== WORK TO COMPLETE ==
Please copy out the entries below exactly, beginning with the line that contains "SiTe₂(101̄0) grown on" and ending with the line that contains "[ML-predicted r2SCAN+rVV10] Fm-3m LaSb(100)/Fd-3m", and include nothing outside that span.

== RECORDS FOR THIS TASK ==
These calculated values have been blurred a little, so none is exact

InGaZnO4 [P2/m], nearest-neighbour pair of a single H interstitial and a vacant Zn site, an ordered alloy by approximate HSE06 (remark: the host may rearrange around v_Zn–H_i(+1); the host may rearrange around v_Zn(0)) => binding energy of the +1 complex 1.98 eV
wurtzite GaN, substitutional As on the N sublattice paired with substitutional O on the N sublattice by approximate HSE06 => neutral-state association energy -0.11 eV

Estimated by a model fitted to DFT

compound; space group; system; theory; remark; result
polar orthorhombic HfO2; -; nearest-neighbour configuration of B substituting for Hf and interstitial Cu; ML-estimated HSE06; -; complex binding energy for total charge -4 1.32 eV
bulk 2H-MoS2; -; chlorine substituting for sulfur paired with an oxygen atom occupying a sulfur site; surrogate HSE06; -; fixed-charge binding energy (q = 0) 0.17 eV
SiC; P63mc; Fe migration by the interstitial mechanism, 4H, charge +1; ML-estimated HSE06; -; migration barrier 2.39 eV
zinc-blende GaAs; F-43m; C_Ga-Ni_i complex; estimated HSE06; -; neutral-state association energy 0.56 eV
diamond; -; C_i defect paired with the Cl_C substitutional defect at nearest-neighbour distance; ML-predicted HSE06; -; binding energy of the 0 complex 6.18 eV
cubic Y2O3; Ia-3; Zn_Y-N_i complex; ML-predicted HSE06; shallow levels aren't counted; E(-3/-4) − E_VBM 4.77 eV
wurtzite AlN; -; Zn on Al's site next to Zr on Al's site; estimated HSE06; -; binding energy (positive if they attract) (between neutral defects) 4.36 eV
rutile SnO2; -; Ag_Sn-Fe_Sn complex; ML-HSE06; shallow levels aren't counted; ε(+2/+1) above the valence band maximum 0.12 eV
bixbyite In2O3; -; N_O-Se_O complex; surrogate HSE06; shallow levels aren't counted; E(+4/+3) − E_VBM 0.97 eV
TiN; Fm-3m; Re_N bound to a nearest-neighbour N vacancy, rock-salt; surrogate r2SCAN; -; long-range migration barrier 3.74 eV
α-quartz SiO2; -; As_O + V_O complex with charge -1; ML-r2SCAN; -; migration barrier 4.62 eV
silicon; -; complex of an Ag atom occupying a Si site and As substituting for Si; surrogate HSE06; -; binding energy (positive if they attract) (Fermi level at the conduction band's bottom) 1.35 eV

Surrogate-model predictions

ML-predicted r2SCAN+rVV10 gives a monoclinic TiO (001)/CsCl-type LiTl (111) junction a work of separation W$_{sep}$ of 1.61 J/m². ML-predicted r2SCAN+rVV10 predicts that La (111)/Y-terminated YB$_2$ (11−21) (remark: this method has passed no lab check, and failed one on pairs that react) has a work of separation W$_{sep}$ of 1.83 J/m². ML-predicted r2SCAN+rVV10 predicts that a cubic Laves phase NdPt$_2$ (100)/fcc Pd (110) junction has a work of separation W$_{sep}$ of 3.96 J/m². ML-predicted r2SCAN+rVV10 predicts that an orthorhombic TiSi (110)/rhombohedral RbSmO$_2$ (10-14) junction (remark: this method failed a lab check: work of separation) has a work of separation W$_{sep}$ of 1.03 J/m². ML-predicted r2SCAN+rVV10 gives Pm-3m SmRh(111) on I4/mmm KAgO(101) (remark: this method failed a lab check: work of separation) a work of separation W$_{sep}$ of 1.37 J/m². ML-predicted r2SCAN+rVV10 gives a tetragonal SnO (001)/orthorhombic CaMnO$_3$ (010) junction a work of separation W$_{sep}$ of 0.86 J/m². ML-predicted r2SCAN+rVV10 gives a tetragonal Mn$_2$Au (001)/rhombohedral Ba$_2$PCl (10-14) junction (remark: this method failed a lab check: work of separation) a work of separation W$_{sep}$ of 1.22 J/m². ML-predicted r2SCAN+rVV10 gives an orthorhombic Cu$_2$SnTe$_3$ (010)/cubic GeTe (111) junction (remark: this method failed a lab check: work of separation) a work of separation W$_{sep}$ of 0.37 J/m².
Estimates for ideal, clean interfaces

Formula; Method; Remark; Work of separation [J/m²]
cubic LaZn (100)/orthorhombic ZrPtGe (100) junction; surrogate r2SCAN+rVV10; -; 3.15
hexagonal Be (0001)/rock-salt NiO (100) junction; surrogate r2SCAN+rVV10; this method failed a lab check: work of separation; 1.3
hexagonal NiSb (10-10)/orthorhombic Sb2S3 (101) junction; surrogate r2SCAN+rVV10; this method failed a lab check: work of separation; 0.59
Fm-3m CdO(100) on F-43m BeS(100); surrogate r2SCAN+rVV10; -; 1.96
Pnma PdSi(101) on F-43m BeS(100); surrogate r2SCAN+rVV10; this method failed a lab check: work of separation; 1.02
δ-NbN (100)/cubic TiW (100) [bcc (100)] junction; surrogate r2SCAN+rVV10; -; 5.45
cubic CoGa (110)/orthorhombic Bi2TeO5 (100) junction; surrogate r2SCAN+rVV10; this method failed a lab check: work of separation; 0.67
bcc Na (110)/orthorhombic Cs2S3 (110) junction; surrogate r2SCAN+rVV10; this method failed a lab check: work of separation; 0.51
Fm-3m Co2MnGe(100) on P6/mmm YSi2(10-10); surrogate r2SCAN+rVV10; -; 4.78
orthorhombic Ru2Si (001)/orthorhombic Ta3N5 (001) junction; surrogate r2SCAN+rVV10; this method failed a lab check: work of separation; 2.41
cubic FeSi (110)/antiperovskite K3AuO (110) junction; surrogate r2SCAN+rVV10; -; 1.31
Fm-3m Na2Te(110) on I-42d AgInTe2(110); surrogate r2SCAN+rVV10; -; 0.44
cubic CoAl (110)/cubic RuSi (110) junction; surrogate r2SCAN+rVV10; this method failed a lab check: work of separation; 4.19
tetragonal Ba2HfS4 (001)/scheelite-type SrZnF4 (001) junction; surrogate r2SCAN+rVV10; -; 0.63
tetragonal Ta5Si3 (110)/cubic CoSi (110) junction; surrogate r2SCAN+rVV10; -; 3.96
orthorhombic Pd3S (001)/cubic Rb2PbCl6 (111) junction; surrogate r2SCAN+rVV10; this method failed a lab check: work of separation; 1.4
Pm-3m ScRh3(100) on Im-3m K(100); surrogate r2SCAN+rVV10; -; 1.47
cubic TiIr3 (111)/orthorhombic KO (111) junction; surrogate r2SCAN+rVV10; this method failed a lab check: work of separation; 0.65
cubic LaRu2 (110)/orthorhombic SrRuO3 (100) junction; surrogate r2SCAN+rVV10; -; 3.61
cubic CoCr2O4 (100)/cubic GaSb (100) junction; surrogate r2SCAN+rVV10; -; 1.67
orthorhombic ScSi (111)/rhombohedral Ga2O3 (01-12) junction; surrogate r2SCAN+rVV10; this method failed a lab check: work of separation; 1.74
cubic Co2MnSi (110)/β-ZrMo2O8 (001) junction; surrogate r2SCAN+rVV10; this method failed a lab check: work of separation; 1.25
P63/mmc Ti(10-11) on Pna21 ZnSiN2(010); surrogate r2SCAN+rVV10; this method failed a lab check: work of separation; 3.51
tetragonal Hf2Si (001)/tetragonal V5Si3 (100) junction; surrogate r2SCAN+rVV10; -; 4.64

Surrogate-model predictions

crystal	theory	remark	work of separation [J/m2]
P63/mmc Re(10-10) on F-43m BN(110)	ML-estimated r2SCAN+rVV10	this method failed a lab check: work of separation	2.23
Pbam Bi2Al4O9(001) on P42/nmc Zn3P2(001)	ML-estimated r2SCAN+rVV10	-	0.71
P63/mmc AuSn(10-11) on Pnma Ir2Si(001)	ML-estimated r2SCAN+rVV10	-	2.56
Hf(101̄1) grown on Zr₅Al₃C(101̄0)	ML-estimated r2SCAN+rVV10	-	3.28
P-3m1 Co2AlSi2(01-11) on Fm-3m CsF(100)	ML-estimated r2SCAN+rVV10	this method failed a lab check: work of separation	0.34
Mo₂GaC(0001) grown on TiGe₂(111)	ML-estimated r2SCAN+rVV10	-	3.85
PtCoO₂(0001) grown on GeSe(100)	ML-estimated r2SCAN+rVV10	this method failed a lab check: work of separation	3.14
SiTe₂(101̄0) grown on Co₂FeAl(110)	ML-estimated r2SCAN+rVV10	-	2.11
β-W(111) grown on PbF₂(111)	ML-estimated r2SCAN+rVV10	this method failed a lab check: work of separation	1.74
NbRu(101) grown on cubic GeTe(100)	ML-estimated r2SCAN+rVV10	this method failed a lab check: work of separation	2.47
HfB₂(101̄1) grown on cubic NbN(100)	ML-estimated r2SCAN+rVV10	-	2.68
Ti₈Se₃(001) grown on Sc₂C(011̄1)	ML-estimated r2SCAN+rVV10	-	2.33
Estimated by a model fitted to DFT

[ML-predicted r2SCAN+rVV10] Fm-3m LaSb(100)/Fd-3m TiW(110) [bcc (110)] interface: work of separation = 2.09 J/m²
[ML-predicted r2SCAN+rVV10] Fm-3m Fe3Si(110)/F-43m GaP(110) interface (remark: this method failed a lab check: work of separation): work of separation = 2.18 J/m²
[ML-predicted r2SCAN+rVV10] P4/nmm LaCuOSe(100)/I4/mmm Dy2O2Te(103) interface: work of separation = 0.96 J/m²
[ML-predicted r2SCAN+rVV10] Fm-3m HgPo(110)/Fm-3m CsF(100) interface (remark: this method failed a lab check: work of separation): work of separation = 0.28 J/m²
[ML-predicted r2SCAN+rVV10] Fm-3m SnF3(100)/Pnnm OsP2(101) interface: work of separation = 0.68 J/m²
[ML-predicted r2SCAN+rVV10] Fd-3m La2Sn2O7(100)/I41/a CaZnF4(001) interface: work of separation = 0.98 J/m²
[ML-predicted r2SCAN+rVV10] Cmcm Pd3S(111) on P63/mmc Ti2GaN(0001): work of separation = 4.71 J/m²
[ML-predicted r2SCAN+rVV10] Pnma Sr2Si(010)/C2/c Y2SiO5(11-1) interface: work of separation = 1.46 J/m²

None of the values below was calculated or measured; each is a machine-learned estimate of what the named method would yield. Some random noise has been added.

Surrogate HSE06 | the $\mathrm{Nb_{Si}}$–$\mathrm{Te_{Si}}$ complex in Si-I | pairing energy (positive if bound) for neutral pair from neutral constituents | about 1.8 eV
Density functional theory with surrogate HSE06 puts the pairing energy for neutral pair from neutral constituents (energy released on pairing) for a substitutional Pd impurity at the Ge site next to the S interstitial (Pd_Ge–S_i) in zinc-blende GeSi (ordered mixed crystal) at about 1.7 eV.
Note on Nb_i–Mn_i in diamond cubic Si (Fd-3m): binding energy (positive if they attract) (between neutral defects) with surrogate HSE06 is 1.2 eV.
The predicted association energy (> 0 is attractive) for neutral defects for Pd on Ge's site next to interstitial Nb in zinc-blende SiGe (F-43m, an ordered alloy), using surrogate HSE06, is 1.8 eV.
Result for the Zn-Ru pair (Zn_i–Ru_Ge) in zinc-blende SiGe (chemically ordered alloy), surrogate HSE06 level, binding energy (positive if they attract) (between neutral defects): 1.8 eV.
The table lists the surrogate HSE06 full dissociation energy (cost of separating the cluster into a vacancy and individual dopants, all neutral) for a vacancy with one Se and three Sn on neighbouring lattice sites in diamond cubic Si as 5.1 eV.
For a system consisting of the BGa2V cluster in diamond cubic Si, the surrogate HSE06 total neutral-cluster binding energy is 3.44 eV.
In surrogate HSE06, the binding energy (neutral defects, energy released on pairing) associated with a germanium vacancy neighboring vanadium substituting for silicon in zincblende Si0.5Ge0.5 (ordered mixed crystal) is 2.1 eV.
The value we adopt for the surrogate HSE06 interstitial-to-cluster binding energy of diamond cubic Si (Fd-3m) containing the B_i defect attached to a single S4V defect (remark: all defects neutral) is 1.74 eV.
Checked the surrogate HSE06 interstitial binding energy (relative to the existing neutral cluster and a distant neutral interstitial, positive if bound) for the vanadium interstitial held at a cluster of one P substituted next to a vacancy in diamond cubic elemental silicon (Fd-3m) and got about 3.7 eV.
Based on surrogate HSE06, the vacancy-dopant cluster binding energy (amount by which the neutral cluster lies below all its isolated neutral parts) for a vacancy whose nearest neighbours include two As and two S in diamond cubic Si (Fd-3m) is estimated at 8.98 eV.
Evaluating the overall binding energy for the TeBeV complex in diamond-cubic Ge (Fd-3m) (remark: all defects neutral) with surrogate HSE06 gives 3.03 eV.
The pair binding energy (energy released on pairing) for neutral pair from neutral constituents for a vacancy of Si next to interstitial Li in zinc-blende SiGe (F-43m, an ordered alloy), according to surrogate HSE06, is 1.43 eV.
Estimated association energy for neutral defects (positive means attraction) for B on Ge's site next to interstitial Zn in zinc-blende SiGe (F-43m, an ordered alloy) (surrogate HSE06): 1.2 eV.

== RESPONSE TO THE TASK ==
SiTe₂(101̄0) grown on Co₂FeAl(110)	ML-estimated r2SCAN+rVV10	-	2.11
β-W(111) grown on PbF₂(111)	ML-estimated r2SCAN+rVV10	this method failed a lab check: work of separation	1.74
NbRu(101) grown on cubic GeTe(100)	ML-estimated r2SCAN+rVV10	this method failed a lab check: work of separation	2.47
HfB₂(101̄1) grown on cubic NbN(100)	ML-estimated r2SCAN+rVV10	-	2.68
Ti₈Se₃(001) grown on Sc₂C(011̄1)	ML-estimated r2SCAN+rVV10	-	2.33
Estimated by a model fitted to DFT

[ML-predicted r2SCAN+rVV10] Fm-3m LaSb(100)/Fd-3m TiW(110) [bcc (110)] interface: work of separation = 2.09 J/m²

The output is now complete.